◆ Task objective ◆
Would you retype all of these records exactly?

◆ Records to process ◆

When the reaction H* + H* → H2(g) (recombinative desorption) at neighbouring atoms of two dimers in one row (Ge-H and Ge-H) on H-covered pseudomorphic Ge0.875Sn0.125(001)-2×1 with the in-plane lattice of Ge, film strain −1.9% (2.56 nm² cell) is calculated with rev-vdW-DF2//r2SCAN+rVV10 (remark: not checked against measurements; one random arrangement of the alloy), the reaction energy (to the separated products) is 1.01 eV, the reaction energy (to the adsorbed products, before desorption) is 0.95 eV and the desorption energy of the gaseous product is 0.06 eV.

We ran ωB97M-V//r2SCAN+rVV10 on the reaction RuO4 → RuO3* + O* (with further changes of bonds, opening one of the surface's Si-N bonds) on amorphous Si3N4 with F and NH surface densities of 4.3 and 4.3 nm⁻², respectively (1.16 nm² cell) (remark: not checked against measurements; its edge-sharing tetrahedra may be unusually reactive; one patch of a glass that a learned potential made; the slab has a lower form) and found that its reaction energy (from the separated reactants to the adsorbed products) is -2.62 eV.

When the elementary step CH3CHCH2* + * → CH3CHCH* + H* on TaSi2(10-12) with Si termination is calculated with rev-vdW-DF2 (remark: not checked against measurements), the reaction energy (each species adsorbed separately) is -0.15 eV.

When the reaction Si-C + HF → Si-F + H-C of one molecule with one Si-C bond in CH2-bridged OSG (SiCOH) with CH2 at 25% of the bridging sites (modeled as Si32C16O48H32) (at one 1.87 Å bond picked for a low product, with the attacked Si bonded to 2 O and 2 C, and the leaving C to 2 H and 2 Si at angles of 107°, 111° and 116° to the bond) is calculated with PBE0-D3(BJ) on r2SCAN+rVV10 geometries (remark: the same calculation in r2SCAN+rVV10 missed its lab check on reaction energies; the glass is a bond-switching model), the reaction energy (from the free gas and the empty glass, negative if favourable) is -1.61 eV.

We ran optB88-vdW//rev-vdW-DF2 on cyclo[C(CH2CH2)CHCHCHCH]_ads → cyclo[C(CHCH2)CHCHCHCH]_ads + H_ads at the ruthenium (10-11) surface (remark: not checked against measurements) and found that its reaction energy (each species adsorbed separately) is -0.72 eV.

◆ Exercise solution ◆
When the reaction H* + H* → H2(g) (recombinative desorption) at neighbouring atoms of two dimers in one row (Ge-H and Ge-H) on H-covered pseudomorphic Ge0.875Sn0.125(001)-2×1 with the in-plane lattice of Ge, film strain −1.9% (2.56 nm² cell) is calculated with rev-vdW-DF2//r2SCAN+rVV10 (remark: not checked against measurements; one random arrangement of the alloy), the reaction energy (to the separated products) is 1.01 eV, the reaction energy (to the adsorbed products, before desorption) is 0.95 eV and the desorption energy of the gaseous product is 0.06 eV.

We ran ωB97M-V//r2SCAN+rVV10 on the reaction RuO4 → RuO3* + O* (with further changes of bonds, opening one of the surface's Si-N bonds) on amorphous Si3N4 with F and NH surface densities of 4.3 and 4.3 nm⁻², respectively (1.16 nm² cell) (remark: not checked against measurements; its edge-sharing tetrahedra may be unusually reactive; one patch of a glass that a learned potential made; the slab has a lower form) and found that its reaction energy (from the separated reactants to the adsorbed products) is -2.62 eV.

When the elementary step CH3CHCH2* + * → CH3CHCH* + H* on TaSi2(10-12) with Si termination is calculated with rev-vdW-DF2 (remark: not checked against measurements), the reaction energy (each species adsorbed separately) is -0.15 eV.

When the reaction Si-C + HF → Si-F + H-C of one molecule with one Si-C bond in CH2-bridged OSG (SiCOH) with CH2 at 25% of the bridging sites (modeled as Si32C16O48H32) (at one 1.87 Å bond picked for a low product, with the attacked Si bonded to 2 O and 2 C, and the leaving C to 2 H and 2 Si at angles of 107°, 111° and 116° to the bond) is calculated with PBE0-D3(BJ) on r2SCAN+rVV10 geometries (remark: the same calculation in r2SCAN+rVV10 missed its lab check on reaction energies; the glass is a bond-switching model), the reaction energy (from the free gas and the empty glass, negative if favourable) is -1.61 eV.

We ran optB88-vdW//rev-vdW-DF2 on cyclo[C(CH2CH2)CHCHCHCH]_ads → cyclo[C(CHCH2)CHCHCHCH]_ads + H_ads at the ruthenium (10-11) surface (remark: not checked against measurements) and found that its reaction energy (each species adsorbed separately) is -0.72 eV.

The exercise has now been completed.